_INSTRUCTIONS TO FOLLOW_
Reproduce exactly the lines below from the one containing "r²SCAN+rVV10 shifted to the HSE06 gap gives potassium" through the one containing "r²SCAN+rVV10 shifted to the HSE06 gap gives NaAs2S3", including both, and nothing else.

_LISTED RECORDS_
--- START ---
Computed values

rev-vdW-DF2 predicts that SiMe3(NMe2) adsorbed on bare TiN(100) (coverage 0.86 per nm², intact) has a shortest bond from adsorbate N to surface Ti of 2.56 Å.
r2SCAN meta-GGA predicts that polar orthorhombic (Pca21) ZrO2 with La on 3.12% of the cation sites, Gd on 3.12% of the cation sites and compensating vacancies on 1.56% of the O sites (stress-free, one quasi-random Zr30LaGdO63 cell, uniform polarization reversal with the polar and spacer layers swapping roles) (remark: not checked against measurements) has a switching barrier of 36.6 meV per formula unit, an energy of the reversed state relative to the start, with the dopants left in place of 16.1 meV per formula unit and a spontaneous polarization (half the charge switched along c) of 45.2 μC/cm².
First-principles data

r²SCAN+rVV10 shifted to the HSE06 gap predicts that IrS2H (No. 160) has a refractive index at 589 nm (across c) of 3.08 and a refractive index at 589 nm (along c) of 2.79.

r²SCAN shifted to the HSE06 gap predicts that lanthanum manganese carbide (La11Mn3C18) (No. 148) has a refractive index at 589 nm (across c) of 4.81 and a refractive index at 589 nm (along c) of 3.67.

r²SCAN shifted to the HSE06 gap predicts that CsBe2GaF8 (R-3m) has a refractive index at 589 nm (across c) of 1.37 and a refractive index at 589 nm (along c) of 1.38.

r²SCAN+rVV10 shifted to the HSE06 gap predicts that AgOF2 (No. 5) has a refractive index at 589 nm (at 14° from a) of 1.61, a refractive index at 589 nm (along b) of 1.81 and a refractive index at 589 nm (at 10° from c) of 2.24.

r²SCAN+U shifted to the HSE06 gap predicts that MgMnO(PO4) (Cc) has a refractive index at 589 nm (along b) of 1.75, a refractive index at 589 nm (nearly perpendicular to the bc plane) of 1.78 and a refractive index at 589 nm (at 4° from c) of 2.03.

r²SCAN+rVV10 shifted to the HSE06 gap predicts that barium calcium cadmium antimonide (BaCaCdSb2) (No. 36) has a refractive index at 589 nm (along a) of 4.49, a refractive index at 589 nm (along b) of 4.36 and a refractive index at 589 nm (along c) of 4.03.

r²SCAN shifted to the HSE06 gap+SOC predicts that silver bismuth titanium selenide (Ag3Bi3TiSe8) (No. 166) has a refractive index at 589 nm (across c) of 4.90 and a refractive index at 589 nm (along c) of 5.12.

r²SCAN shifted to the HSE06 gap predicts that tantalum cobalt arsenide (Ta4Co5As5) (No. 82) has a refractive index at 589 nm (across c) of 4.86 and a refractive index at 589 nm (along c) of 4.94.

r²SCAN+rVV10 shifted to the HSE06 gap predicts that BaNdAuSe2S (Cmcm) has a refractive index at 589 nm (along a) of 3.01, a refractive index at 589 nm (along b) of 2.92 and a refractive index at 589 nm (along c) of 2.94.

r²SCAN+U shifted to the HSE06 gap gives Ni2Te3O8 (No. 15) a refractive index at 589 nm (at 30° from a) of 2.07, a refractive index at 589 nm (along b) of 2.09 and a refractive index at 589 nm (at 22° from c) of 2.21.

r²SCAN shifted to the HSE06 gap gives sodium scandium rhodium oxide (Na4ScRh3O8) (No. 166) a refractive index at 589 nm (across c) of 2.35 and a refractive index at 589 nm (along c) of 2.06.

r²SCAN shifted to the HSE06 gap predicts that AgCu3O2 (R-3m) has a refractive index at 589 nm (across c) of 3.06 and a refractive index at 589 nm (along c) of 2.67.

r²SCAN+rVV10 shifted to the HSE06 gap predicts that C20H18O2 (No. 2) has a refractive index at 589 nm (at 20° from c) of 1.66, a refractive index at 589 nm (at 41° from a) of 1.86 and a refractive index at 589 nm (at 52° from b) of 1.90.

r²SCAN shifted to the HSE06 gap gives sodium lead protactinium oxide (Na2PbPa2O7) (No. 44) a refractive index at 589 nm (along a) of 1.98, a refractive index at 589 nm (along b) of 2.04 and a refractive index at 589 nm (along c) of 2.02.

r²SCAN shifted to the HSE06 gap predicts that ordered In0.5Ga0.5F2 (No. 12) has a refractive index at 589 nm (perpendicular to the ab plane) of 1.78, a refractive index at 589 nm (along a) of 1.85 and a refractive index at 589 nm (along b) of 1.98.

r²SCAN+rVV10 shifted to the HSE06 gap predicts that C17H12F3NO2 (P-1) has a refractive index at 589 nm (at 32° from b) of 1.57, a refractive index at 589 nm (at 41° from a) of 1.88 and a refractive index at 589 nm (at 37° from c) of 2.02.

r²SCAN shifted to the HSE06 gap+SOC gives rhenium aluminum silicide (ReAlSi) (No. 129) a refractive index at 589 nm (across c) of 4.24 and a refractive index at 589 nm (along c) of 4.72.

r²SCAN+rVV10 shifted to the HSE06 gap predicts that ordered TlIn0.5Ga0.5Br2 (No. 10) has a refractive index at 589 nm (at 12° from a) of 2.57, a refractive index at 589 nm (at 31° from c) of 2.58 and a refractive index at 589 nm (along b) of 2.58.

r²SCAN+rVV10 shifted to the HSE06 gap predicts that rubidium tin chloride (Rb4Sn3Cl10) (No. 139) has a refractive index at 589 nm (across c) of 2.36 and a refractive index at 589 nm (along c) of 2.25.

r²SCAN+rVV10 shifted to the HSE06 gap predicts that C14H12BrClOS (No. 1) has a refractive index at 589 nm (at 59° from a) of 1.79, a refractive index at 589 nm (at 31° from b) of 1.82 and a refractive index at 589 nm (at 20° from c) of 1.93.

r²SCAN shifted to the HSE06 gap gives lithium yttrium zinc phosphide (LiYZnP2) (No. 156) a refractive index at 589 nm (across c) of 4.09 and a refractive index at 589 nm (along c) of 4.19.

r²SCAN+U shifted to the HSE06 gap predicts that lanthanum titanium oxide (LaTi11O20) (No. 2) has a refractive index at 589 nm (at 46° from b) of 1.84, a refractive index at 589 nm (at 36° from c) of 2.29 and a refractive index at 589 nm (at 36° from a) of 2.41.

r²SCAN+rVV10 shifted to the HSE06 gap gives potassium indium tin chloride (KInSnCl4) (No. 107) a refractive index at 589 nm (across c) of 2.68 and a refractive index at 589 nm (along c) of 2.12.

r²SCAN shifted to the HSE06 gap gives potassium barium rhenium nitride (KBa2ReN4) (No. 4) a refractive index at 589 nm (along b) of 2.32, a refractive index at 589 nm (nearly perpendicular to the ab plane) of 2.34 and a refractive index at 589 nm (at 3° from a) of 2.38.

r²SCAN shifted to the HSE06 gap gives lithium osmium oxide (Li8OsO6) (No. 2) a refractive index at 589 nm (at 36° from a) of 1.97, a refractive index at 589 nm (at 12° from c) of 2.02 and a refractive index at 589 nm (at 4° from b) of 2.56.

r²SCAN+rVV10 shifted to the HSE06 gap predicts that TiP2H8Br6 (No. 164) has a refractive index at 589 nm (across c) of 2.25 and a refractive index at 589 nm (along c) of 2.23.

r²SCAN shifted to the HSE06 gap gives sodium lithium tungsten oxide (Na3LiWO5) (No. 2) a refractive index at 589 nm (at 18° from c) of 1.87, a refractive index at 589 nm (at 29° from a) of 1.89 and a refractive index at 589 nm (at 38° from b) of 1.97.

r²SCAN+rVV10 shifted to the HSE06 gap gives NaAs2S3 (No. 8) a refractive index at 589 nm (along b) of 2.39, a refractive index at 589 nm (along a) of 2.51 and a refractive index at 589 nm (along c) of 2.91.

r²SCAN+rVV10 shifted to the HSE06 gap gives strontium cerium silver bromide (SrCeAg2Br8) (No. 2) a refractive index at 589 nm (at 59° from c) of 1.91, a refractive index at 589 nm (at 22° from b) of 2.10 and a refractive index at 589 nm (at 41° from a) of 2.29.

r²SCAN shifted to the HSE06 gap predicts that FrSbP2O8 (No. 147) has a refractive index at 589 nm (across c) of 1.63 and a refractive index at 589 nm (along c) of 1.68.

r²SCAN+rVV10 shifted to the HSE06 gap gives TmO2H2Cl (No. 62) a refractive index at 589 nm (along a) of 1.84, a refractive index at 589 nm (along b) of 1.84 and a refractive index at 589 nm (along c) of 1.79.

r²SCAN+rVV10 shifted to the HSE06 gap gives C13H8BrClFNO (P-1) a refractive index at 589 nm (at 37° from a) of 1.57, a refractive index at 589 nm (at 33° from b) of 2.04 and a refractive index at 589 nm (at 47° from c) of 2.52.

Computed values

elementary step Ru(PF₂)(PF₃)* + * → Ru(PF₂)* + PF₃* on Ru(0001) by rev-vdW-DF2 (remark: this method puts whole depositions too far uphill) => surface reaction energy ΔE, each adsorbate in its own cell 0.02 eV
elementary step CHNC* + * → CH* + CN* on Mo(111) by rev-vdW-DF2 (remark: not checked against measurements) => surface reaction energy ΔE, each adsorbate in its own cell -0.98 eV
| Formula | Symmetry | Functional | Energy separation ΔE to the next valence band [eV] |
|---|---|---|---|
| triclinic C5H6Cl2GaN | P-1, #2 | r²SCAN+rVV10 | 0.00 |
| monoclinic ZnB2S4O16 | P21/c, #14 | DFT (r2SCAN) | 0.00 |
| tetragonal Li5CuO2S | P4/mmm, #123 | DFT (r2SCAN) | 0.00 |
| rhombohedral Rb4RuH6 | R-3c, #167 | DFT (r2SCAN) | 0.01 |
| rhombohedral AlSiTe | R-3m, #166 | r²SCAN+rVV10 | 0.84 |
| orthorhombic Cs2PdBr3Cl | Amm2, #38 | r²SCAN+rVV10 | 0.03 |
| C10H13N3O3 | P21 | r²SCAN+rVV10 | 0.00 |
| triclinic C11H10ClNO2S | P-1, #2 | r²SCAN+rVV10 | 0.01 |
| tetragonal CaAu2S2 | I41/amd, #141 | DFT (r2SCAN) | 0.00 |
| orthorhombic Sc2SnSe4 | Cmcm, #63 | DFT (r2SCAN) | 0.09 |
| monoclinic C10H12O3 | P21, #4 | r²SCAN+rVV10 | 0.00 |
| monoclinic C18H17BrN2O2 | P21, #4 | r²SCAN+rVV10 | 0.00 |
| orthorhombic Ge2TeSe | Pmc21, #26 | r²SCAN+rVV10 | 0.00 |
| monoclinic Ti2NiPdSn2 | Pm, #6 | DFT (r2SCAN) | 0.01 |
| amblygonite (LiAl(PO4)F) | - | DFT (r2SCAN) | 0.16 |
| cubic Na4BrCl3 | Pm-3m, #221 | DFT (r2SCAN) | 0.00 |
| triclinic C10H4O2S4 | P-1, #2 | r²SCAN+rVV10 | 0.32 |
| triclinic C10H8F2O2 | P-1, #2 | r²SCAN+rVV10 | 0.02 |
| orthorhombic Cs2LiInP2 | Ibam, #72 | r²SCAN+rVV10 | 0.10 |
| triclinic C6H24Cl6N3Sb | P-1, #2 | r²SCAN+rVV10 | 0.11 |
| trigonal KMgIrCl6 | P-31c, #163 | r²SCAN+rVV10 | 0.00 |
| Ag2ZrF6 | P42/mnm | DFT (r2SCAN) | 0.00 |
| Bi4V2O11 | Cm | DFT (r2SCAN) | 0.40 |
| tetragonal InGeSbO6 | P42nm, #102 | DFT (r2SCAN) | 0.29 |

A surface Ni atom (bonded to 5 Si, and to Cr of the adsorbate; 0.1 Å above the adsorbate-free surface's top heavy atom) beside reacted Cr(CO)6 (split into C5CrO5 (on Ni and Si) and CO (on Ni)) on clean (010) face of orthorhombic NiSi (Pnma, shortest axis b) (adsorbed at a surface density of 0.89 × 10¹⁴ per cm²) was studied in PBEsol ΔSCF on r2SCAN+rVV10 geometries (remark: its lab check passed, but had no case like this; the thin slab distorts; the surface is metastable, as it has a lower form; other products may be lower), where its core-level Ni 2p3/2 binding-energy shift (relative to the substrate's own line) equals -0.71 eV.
--- END ---
_EXERCISE ANSWER_
r²SCAN+rVV10 shifted to the HSE06 gap gives potassium indium tin chloride (KInSnCl4) (No. 107) a refractive index at 589 nm (across c) of 2.68 and a refractive index at 589 nm (along c) of 2.12.

r²SCAN shifted to the HSE06 gap gives potassium barium rhenium nitride (KBa2ReN4) (No. 4) a refractive index at 589 nm (along b) of 2.32, a refractive index at 589 nm (nearly perpendicular to the ab plane) of 2.34 and a refractive index at 589 nm (at 3° from a) of 2.38.

r²SCAN shifted to the HSE06 gap gives lithium osmium oxide (Li8OsO6) (No. 2) a refractive index at 589 nm (at 36° from a) of 1.97, a refractive index at 589 nm (at 12° from c) of 2.02 and a refractive index at 589 nm (at 4° from b) of 2.56.

r²SCAN+rVV10 shifted to the HSE06 gap predicts that TiP2H8Br6 (No. 164) has a refractive index at 589 nm (across c) of 2.25 and a refractive index at 589 nm (along c) of 2.23.

r²SCAN shifted to the HSE06 gap gives sodium lithium tungsten oxide (Na3LiWO5) (No. 2) a refractive index at 589 nm (at 18° from c) of 1.87, a refractive index at 589 nm (at 29° from a) of 1.89 and a refractive index at 589 nm (at 38° from b) of 1.97.

r²SCAN+rVV10 shifted to the HSE06 gap gives NaAs2S3 (No. 8) a refractive index at 589 nm (along b) of 2.39, a refractive index at 589 nm (along a) of 2.51 and a refractive index at 589 nm (along c) of 2.91.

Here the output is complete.